> _Aim of the task_
Reproduce each record exactly, leaving out no line.

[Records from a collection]
┄┄┄┄┄┄┄┄┄┄┄┄┄┄┄┄┄┄┄┄

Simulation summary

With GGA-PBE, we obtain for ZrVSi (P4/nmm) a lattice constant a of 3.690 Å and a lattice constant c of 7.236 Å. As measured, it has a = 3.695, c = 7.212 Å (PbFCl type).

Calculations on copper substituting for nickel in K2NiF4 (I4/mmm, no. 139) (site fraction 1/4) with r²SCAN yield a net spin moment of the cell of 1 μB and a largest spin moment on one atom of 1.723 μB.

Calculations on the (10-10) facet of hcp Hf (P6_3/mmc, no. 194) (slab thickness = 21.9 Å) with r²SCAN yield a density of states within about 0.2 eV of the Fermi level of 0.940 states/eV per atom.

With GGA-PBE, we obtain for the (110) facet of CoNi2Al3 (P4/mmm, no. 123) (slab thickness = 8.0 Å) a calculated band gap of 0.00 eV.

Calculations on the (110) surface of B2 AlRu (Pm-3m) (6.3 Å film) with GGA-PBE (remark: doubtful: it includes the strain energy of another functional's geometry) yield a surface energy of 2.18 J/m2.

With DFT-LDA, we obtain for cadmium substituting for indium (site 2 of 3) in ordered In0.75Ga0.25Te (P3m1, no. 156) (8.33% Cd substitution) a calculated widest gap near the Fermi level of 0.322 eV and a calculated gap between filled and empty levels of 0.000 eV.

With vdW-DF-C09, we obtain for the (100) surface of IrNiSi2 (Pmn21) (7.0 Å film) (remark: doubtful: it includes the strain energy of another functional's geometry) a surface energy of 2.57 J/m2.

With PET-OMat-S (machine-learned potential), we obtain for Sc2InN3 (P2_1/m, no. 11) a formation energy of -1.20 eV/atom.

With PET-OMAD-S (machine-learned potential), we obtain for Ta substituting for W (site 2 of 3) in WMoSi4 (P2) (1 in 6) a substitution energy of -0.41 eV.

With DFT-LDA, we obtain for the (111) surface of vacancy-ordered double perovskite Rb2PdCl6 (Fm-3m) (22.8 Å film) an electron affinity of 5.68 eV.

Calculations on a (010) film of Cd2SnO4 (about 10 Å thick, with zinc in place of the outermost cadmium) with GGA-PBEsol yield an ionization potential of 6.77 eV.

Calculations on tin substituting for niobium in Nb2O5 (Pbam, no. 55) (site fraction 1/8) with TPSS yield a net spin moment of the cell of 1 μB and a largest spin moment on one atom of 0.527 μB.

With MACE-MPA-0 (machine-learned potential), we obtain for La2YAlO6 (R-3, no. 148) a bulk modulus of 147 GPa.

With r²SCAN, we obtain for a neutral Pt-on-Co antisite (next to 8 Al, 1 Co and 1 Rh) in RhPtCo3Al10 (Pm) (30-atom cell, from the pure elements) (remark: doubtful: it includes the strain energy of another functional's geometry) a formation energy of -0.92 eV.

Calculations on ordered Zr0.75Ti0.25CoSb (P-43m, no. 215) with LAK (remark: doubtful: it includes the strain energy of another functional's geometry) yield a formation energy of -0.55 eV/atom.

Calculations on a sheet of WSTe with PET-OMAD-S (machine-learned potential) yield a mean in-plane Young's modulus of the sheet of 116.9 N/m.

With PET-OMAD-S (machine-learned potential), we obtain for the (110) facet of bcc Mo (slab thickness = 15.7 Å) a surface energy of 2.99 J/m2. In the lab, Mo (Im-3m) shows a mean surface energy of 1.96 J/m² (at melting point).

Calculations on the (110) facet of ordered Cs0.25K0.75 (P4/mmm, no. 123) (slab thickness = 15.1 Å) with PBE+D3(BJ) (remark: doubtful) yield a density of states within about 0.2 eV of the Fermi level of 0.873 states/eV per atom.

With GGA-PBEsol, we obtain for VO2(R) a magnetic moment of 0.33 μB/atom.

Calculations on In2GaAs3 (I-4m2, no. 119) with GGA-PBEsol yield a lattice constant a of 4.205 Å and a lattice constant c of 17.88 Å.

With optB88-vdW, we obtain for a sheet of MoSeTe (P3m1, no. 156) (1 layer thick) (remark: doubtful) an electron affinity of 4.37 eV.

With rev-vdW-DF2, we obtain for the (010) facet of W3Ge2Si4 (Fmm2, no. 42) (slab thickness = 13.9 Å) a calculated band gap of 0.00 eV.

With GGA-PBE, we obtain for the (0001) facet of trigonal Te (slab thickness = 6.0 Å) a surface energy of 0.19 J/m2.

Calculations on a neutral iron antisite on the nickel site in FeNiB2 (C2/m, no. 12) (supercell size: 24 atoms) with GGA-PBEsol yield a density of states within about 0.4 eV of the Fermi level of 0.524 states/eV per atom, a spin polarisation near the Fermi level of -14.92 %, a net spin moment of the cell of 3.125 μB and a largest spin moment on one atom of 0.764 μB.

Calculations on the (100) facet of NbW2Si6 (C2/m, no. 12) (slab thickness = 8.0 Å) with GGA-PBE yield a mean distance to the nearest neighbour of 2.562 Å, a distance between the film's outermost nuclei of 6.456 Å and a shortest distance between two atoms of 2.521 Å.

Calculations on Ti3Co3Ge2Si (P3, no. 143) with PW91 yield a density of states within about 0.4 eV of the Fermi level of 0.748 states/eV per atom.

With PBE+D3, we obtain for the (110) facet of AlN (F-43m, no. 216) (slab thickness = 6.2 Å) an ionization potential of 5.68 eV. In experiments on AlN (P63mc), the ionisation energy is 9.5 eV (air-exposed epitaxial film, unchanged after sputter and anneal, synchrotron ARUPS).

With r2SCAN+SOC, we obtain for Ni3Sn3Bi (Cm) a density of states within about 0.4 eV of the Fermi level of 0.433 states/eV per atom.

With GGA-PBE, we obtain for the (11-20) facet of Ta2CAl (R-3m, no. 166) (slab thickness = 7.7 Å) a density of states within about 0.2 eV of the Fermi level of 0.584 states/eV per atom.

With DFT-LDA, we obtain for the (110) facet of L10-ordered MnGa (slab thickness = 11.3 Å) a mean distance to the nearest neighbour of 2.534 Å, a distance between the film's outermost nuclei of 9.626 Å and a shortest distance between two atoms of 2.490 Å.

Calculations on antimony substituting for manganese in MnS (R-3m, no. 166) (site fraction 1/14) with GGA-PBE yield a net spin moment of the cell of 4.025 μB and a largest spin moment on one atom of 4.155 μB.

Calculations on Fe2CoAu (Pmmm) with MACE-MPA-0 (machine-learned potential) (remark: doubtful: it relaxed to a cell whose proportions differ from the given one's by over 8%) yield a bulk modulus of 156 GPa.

┄┄┄┄┄┄┄┄┄┄┄┄┄┄┄┄┄┄┄┄

> _Solution to this task_
Simulation summary

With GGA-PBE, we obtain for ZrVSi (P4/nmm) a lattice constant a of 3.690 Å and a lattice constant c of 7.236 Å. As measured, it has a = 3.695, c = 7.212 Å (PbFCl type).

Calculations on copper substituting for nickel in K2NiF4 (I4/mmm, no. 139) (site fraction 1/4) with r²SCAN yield a net spin moment of the cell of 1 μB and a largest spin moment on one atom of 1.723 μB.

Calculations on the (10-10) facet of hcp Hf (P6_3/mmc, no. 194) (slab thickness = 21.9 Å) with r²SCAN yield a density of states within about 0.2 eV of the Fermi level of 0.940 states/eV per atom.

With GGA-PBE, we obtain for the (110) facet of CoNi2Al3 (P4/mmm, no. 123) (slab thickness = 8.0 Å) a calculated band gap of 0.00 eV.

Calculations on the (110) surface of B2 AlRu (Pm-3m) (6.3 Å film) with GGA-PBE (remark: doubtful: it includes the strain energy of another functional's geometry) yield a surface energy of 2.18 J/m2.

With DFT-LDA, we obtain for cadmium substituting for indium (site 2 of 3) in ordered In0.75Ga0.25Te (P3m1, no. 156) (8.33% Cd substitution) a calculated widest gap near the Fermi level of 0.322 eV and a calculated gap between filled and empty levels of 0.000 eV.

With vdW-DF-C09, we obtain for the (100) surface of IrNiSi2 (Pmn21) (7.0 Å film) (remark: doubtful: it includes the strain energy of another functional's geometry) a surface energy of 2.57 J/m2.

With PET-OMat-S (machine-learned potential), we obtain for Sc2InN3 (P2_1/m, no. 11) a formation energy of -1.20 eV/atom.

With PET-OMAD-S (machine-learned potential), we obtain for Ta substituting for W (site 2 of 3) in WMoSi4 (P2) (1 in 6) a substitution energy of -0.41 eV.

With DFT-LDA, we obtain for the (111) surface of vacancy-ordered double perovskite Rb2PdCl6 (Fm-3m) (22.8 Å film) an electron affinity of 5.68 eV.

Calculations on a (010) film of Cd2SnO4 (about 10 Å thick, with zinc in place of the outermost cadmium) with GGA-PBEsol yield an ionization potential of 6.77 eV.

Calculations on tin substituting for niobium in Nb2O5 (Pbam, no. 55) (site fraction 1/8) with TPSS yield a net spin moment of the cell of 1 μB and a largest spin moment on one atom of 0.527 μB.

With MACE-MPA-0 (machine-learned potential), we obtain for La2YAlO6 (R-3, no. 148) a bulk modulus of 147 GPa.

With r²SCAN, we obtain for a neutral Pt-on-Co antisite (next to 8 Al, 1 Co and 1 Rh) in RhPtCo3Al10 (Pm) (30-atom cell, from the pure elements) (remark: doubtful: it includes the strain energy of another functional's geometry) a formation energy of -0.92 eV.

Calculations on ordered Zr0.75Ti0.25CoSb (P-43m, no. 215) with LAK (remark: doubtful: it includes the strain energy of another functional's geometry) yield a formation energy of -0.55 eV/atom.

Calculations on a sheet of WSTe with PET-OMAD-S (machine-learned potential) yield a mean in-plane Young's modulus of the sheet of 116.9 N/m.

With PET-OMAD-S (machine-learned potential), we obtain for the (110) facet of bcc Mo (slab thickness = 15.7 Å) a surface energy of 2.99 J/m2. In the lab, Mo (Im-3m) shows a mean surface energy of 1.96 J/m² (at melting point).

Calculations on the (110) facet of ordered Cs0.25K0.75 (P4/mmm, no. 123) (slab thickness = 15.1 Å) with PBE+D3(BJ) (remark: doubtful) yield a density of states within about 0.2 eV of the Fermi level of 0.873 states/eV per atom.

With GGA-PBEsol, we obtain for VO2(R) a magnetic moment of 0.33 μB/atom.

Calculations on In2GaAs3 (I-4m2, no. 119) with GGA-PBEsol yield a lattice constant a of 4.205 Å and a lattice constant c of 17.88 Å.

With optB88-vdW, we obtain for a sheet of MoSeTe (P3m1, no. 156) (1 layer thick) (remark: doubtful) an electron affinity of 4.37 eV.

With rev-vdW-DF2, we obtain for the (010) facet of W3Ge2Si4 (Fmm2, no. 42) (slab thickness = 13.9 Å) a calculated band gap of 0.00 eV.

With GGA-PBE, we obtain for the (0001) facet of trigonal Te (slab thickness = 6.0 Å) a surface energy of 0.19 J/m2.

Calculations on a neutral iron antisite on the nickel site in FeNiB2 (C2/m, no. 12) (supercell size: 24 atoms) with GGA-PBEsol yield a density of states within about 0.4 eV of the Fermi level of 0.524 states/eV per atom, a spin polarisation near the Fermi level of -14.92 %, a net spin moment of the cell of 3.125 μB and a largest spin moment on one atom of 0.764 μB.

Calculations on the (100) facet of NbW2Si6 (C2/m, no. 12) (slab thickness = 8.0 Å) with GGA-PBE yield a mean distance to the nearest neighbour of 2.562 Å, a distance between the film's outermost nuclei of 6.456 Å and a shortest distance between two atoms of 2.521 Å.

Calculations on Ti3Co3Ge2Si (P3, no. 143) with PW91 yield a density of states within about 0.4 eV of the Fermi level of 0.748 states/eV per atom.

With PBE+D3, we obtain for the (110) facet of AlN (F-43m, no. 216) (slab thickness = 6.2 Å) an ionization potential of 5.68 eV. In experiments on AlN (P63mc), the ionisation energy is 9.5 eV (air-exposed epitaxial film, unchanged after sputter and anneal, synchrotron ARUPS).

With r2SCAN+SOC, we obtain for Ni3Sn3Bi (Cm) a density of states within about 0.4 eV of the Fermi level of 0.433 states/eV per atom.

With GGA-PBE, we obtain for the (11-20) facet of Ta2CAl (R-3m, no. 166) (slab thickness = 7.7 Å) a density of states within about 0.2 eV of the Fermi level of 0.584 states/eV per atom.

With DFT-LDA, we obtain for the (110) facet of L10-ordered MnGa (slab thickness = 11.3 Å) a mean distance to the nearest neighbour of 2.534 Å, a distance between the film's outermost nuclei of 9.626 Å and a shortest distance between two atoms of 2.490 Å.

Calculations on antimony substituting for manganese in MnS (R-3m, no. 166) (site fraction 1/14) with GGA-PBE yield a net spin moment of the cell of 4.025 μB and a largest spin moment on one atom of 4.155 μB.

Calculations on Fe2CoAu (Pmmm) with MACE-MPA-0 (machine-learned potential) (remark: doubtful: it relaxed to a cell whose proportions differ from the given one's by over 8%) yield a bulk modulus of 156 GPa.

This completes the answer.